• Requirement: Restate the full set of records exactly, without adding or dropping a word.

[Records drawn from a dataset]
::::

DFT results

r²SCAN run on BeTe (110)–Ni₂Si interface finished: areal energy density of the interface = 1.71 J/m2
r²SCAN with HSE06 band edges run on V on HfO₂ (remark: a learned potential made the glass; doubtful) finished: barrier height Φ_Bp = 4.119 eV
r²SCAN+rVV10 run on cubic SrTiO₃ (100)/rhombohedral CdCl₂ (0001) finished: work of separation (WoS) = 0.28 J/m2, minimum distance across the interface d_min = 3.19 Å, dipole potential step across the interface = -0.44 eV
r²SCAN with HSE06 band edges run on crystalline MoTi on HfO₂, interfacial oxygen 2 nm⁻² (remark: a learned potential made the glass; doubtful) finished: barrier height Φ_Bp = 4.139 eV
r²SCAN+rVV10 with HSE06 band edges run on Pb (001)/YOF (0001) finished: barrier height Φ_Bn = 2.66 eV
r²SCAN run on In on AlGaAs2(001) finished: areal energy density of the interface = 0.27 J/m2
r²SCAN+rVV10 with HSE06 band edges run on ML BiOI supported on Ga (010) (remark: this method failed a lab check: a barrier's change between two contacts, against spectra) finished: barrier height Φ_Bp = 2.324 eV
r²SCAN+rVV10 run on cubic ScSe (100)/hexagonal WN (10-10) finished: work of separation (WoS) = 2.20 J/m2, minimum distance across the interface d_min = 2.05 Å, work function difference (ScSe minus WN) = -2.01 eV
r²SCAN+rVV10 run on Fm-3m ScN(100) on Fm-3m MgS(100) finished: work of separation (WoS) = 0.56 J/m2, minimum distance across the interface d_min = 2.18 Å, dipole potential step across the interface = -0.62 eV
r²SCAN run on InP (110)–Ti₂Ga interface finished: areal energy density of the interface = 0.23 J/m2
HSE06 with spin–orbit coupling run on Si₀.₉₃₇₅Ge₀.₀₆₂₅/Si₀.₈₁₂₅Ge₀.₁₈₇₅ heterojunction, pseudomorphic on Si₀.₉₃₇₅Ge₀.₀₆₂₅(001) finished: conduction band discontinuity ΔE_c (positive if higher in Si₀.₈₁₂₅Ge₀.₁₈₇₅) = 0.046 eV, valence band discontinuity ΔE_v (positive if higher in Si₀.₉₃₇₅Ge₀.₀₆₂₅) = -0.131 eV, calculated bandgap of Si₀.₉₃₇₅Ge₀.₀₆₂₅ = 1.094 eV, calculated bandgap of Si₀.₈₁₂₅Ge₀.₁₈₇₅ = 1.010 eV
r²SCAN+rVV10 run on tetragonal Ta₃B₂ (100)/cubic CdTe (110) (remark: this method failed a lab check: work of separation) finished: work of separation (WoS) = 1.75 J/m2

First-principles data

Within PBEsol, Al- and Ta-codoped o-HfO2 (Pca2₁), Al at 3.12% and Ta at 3.12% of the cation sublattice (fully relaxed, one Hf30AlTaO64 special quasirandom structure (SQS), single-domain, x_1 along the long axis and x_3 along P, with P referenced to fluorite) (remark: not checked against measurements) is found to have a piezoelectric constant d33 of -2.0 pm/V, a piezoelectric constant d31 of -3.9 pm/V, a piezoelectric constant d32 of -1.8 pm/V, a piezoelectric constant d15 of -3.6 pm/V, a piezoelectric constant d24 of 7.9 pm/V and a piezoelectric constant d33,f of a clamped film (along c) of -3.66 pm/V.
## orthorhombic Ce7Ge10Li8 (No. 65)
DFT (r2SCAN) results
Ge 4p orbital occupancy per atom: 3.1
normalized first moment of the occupied Ge 4p projected density of states about E_F: -1.80 eV

## monoclinic Co2La3Y (No. 12)
DFT (r2SCAN) results
La 5d orbital occupancy per atom: 2.3
normalized first moment of the occupied La 5d projected density of states about E_F: -1.59 eV
La 4f orbital occupancy per atom: 0.2
normalized first moment of the occupied La 4f projected density of states about E_F: -1.38 eV
Y 4d orbital occupancy per atom: 1.9
normalized first moment of the occupied Y 4d projected density of states about E_F: -1.49 eV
Calculated properties

Crystal & System & Method & Remark & Minimum segregation energy over all sites, relative to a substitutional site in bulk Cu (negative if bound) [eV] \\
\hline
Co at the Σ11 (113)[1-10] symmetric tilt grain boundary in fcc Cu & one solute atom per 0.85 nm² & RPBE & the same calculation in r2SCAN missed its lab check & 0.01 \\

::::

• Task solution:
DFT results

r²SCAN run on BeTe (110)–Ni₂Si interface finished: areal energy density of the interface = 1.71 J/m2
r²SCAN with HSE06 band edges run on V on HfO₂ (remark: a learned potential made the glass; doubtful) finished: barrier height Φ_Bp = 4.119 eV
r²SCAN+rVV10 run on cubic SrTiO₃ (100)/rhombohedral CdCl₂ (0001) finished: work of separation (WoS) = 0.28 J/m2, minimum distance across the interface d_min = 3.19 Å, dipole potential step across the interface = -0.44 eV
r²SCAN with HSE06 band edges run on crystalline MoTi on HfO₂, interfacial oxygen 2 nm⁻² (remark: a learned potential made the glass; doubtful) finished: barrier height Φ_Bp = 4.139 eV
r²SCAN+rVV10 with HSE06 band edges run on Pb (001)/YOF (0001) finished: barrier height Φ_Bn = 2.66 eV
r²SCAN run on In on AlGaAs2(001) finished: areal energy density of the interface = 0.27 J/m2
r²SCAN+rVV10 with HSE06 band edges run on ML BiOI supported on Ga (010) (remark: this method failed a lab check: a barrier's change between two contacts, against spectra) finished: barrier height Φ_Bp = 2.324 eV
r²SCAN+rVV10 run on cubic ScSe (100)/hexagonal WN (10-10) finished: work of separation (WoS) = 2.20 J/m2, minimum distance across the interface d_min = 2.05 Å, work function difference (ScSe minus WN) = -2.01 eV
r²SCAN+rVV10 run on Fm-3m ScN(100) on Fm-3m MgS(100) finished: work of separation (WoS) = 0.56 J/m2, minimum distance across the interface d_min = 2.18 Å, dipole potential step across the interface = -0.62 eV
r²SCAN run on InP (110)–Ti₂Ga interface finished: areal energy density of the interface = 0.23 J/m2
HSE06 with spin–orbit coupling run on Si₀.₉₃₇₅Ge₀.₀₆₂₅/Si₀.₈₁₂₅Ge₀.₁₈₇₅ heterojunction, pseudomorphic on Si₀.₉₃₇₅Ge₀.₀₆₂₅(001) finished: conduction band discontinuity ΔE_c (positive if higher in Si₀.₈₁₂₅Ge₀.₁₈₇₅) = 0.046 eV, valence band discontinuity ΔE_v (positive if higher in Si₀.₉₃₇₅Ge₀.₀₆₂₅) = -0.131 eV, calculated bandgap of Si₀.₉₃₇₅Ge₀.₀₆₂₅ = 1.094 eV, calculated bandgap of Si₀.₈₁₂₅Ge₀.₁₈₇₅ = 1.010 eV
r²SCAN+rVV10 run on tetragonal Ta₃B₂ (100)/cubic CdTe (110) (remark: this method failed a lab check: work of separation) finished: work of separation (WoS) = 1.75 J/m2

First-principles data

Within PBEsol, Al- and Ta-codoped o-HfO2 (Pca2₁), Al at 3.12% and Ta at 3.12% of the cation sublattice (fully relaxed, one Hf30AlTaO64 special quasirandom structure (SQS), single-domain, x_1 along the long axis and x_3 along P, with P referenced to fluorite) (remark: not checked against measurements) is found to have a piezoelectric constant d33 of -2.0 pm/V, a piezoelectric constant d31 of -3.9 pm/V, a piezoelectric constant d32 of -1.8 pm/V, a piezoelectric constant d15 of -3.6 pm/V, a piezoelectric constant d24 of 7.9 pm/V and a piezoelectric constant d33,f of a clamped film (along c) of -3.66 pm/V.
## orthorhombic Ce7Ge10Li8 (No. 65)
DFT (r2SCAN) results
Ge 4p orbital occupancy per atom: 3.1
normalized first moment of the occupied Ge 4p projected density of states about E_F: -1.80 eV

## monoclinic Co2La3Y (No. 12)
DFT (r2SCAN) results
La 5d orbital occupancy per atom: 2.3
normalized first moment of the occupied La 5d projected density of states about E_F: -1.59 eV
La 4f orbital occupancy per atom: 0.2
normalized first moment of the occupied La 4f projected density of states about E_F: -1.38 eV
Y 4d orbital occupancy per atom: 1.9
normalized first moment of the occupied Y 4d projected density of states about E_F: -1.49 eV
Calculated properties

Crystal & System & Method & Remark & Minimum segregation energy over all sites, relative to a substitutional site in bulk Cu (negative if bound) [eV] \\
\hline
Co at the Σ11 (113)[1-10] symmetric tilt grain boundary in fcc Cu & one solute atom per 0.85 nm² & RPBE & the same calculation in r2SCAN missed its lab check & 0.01 \\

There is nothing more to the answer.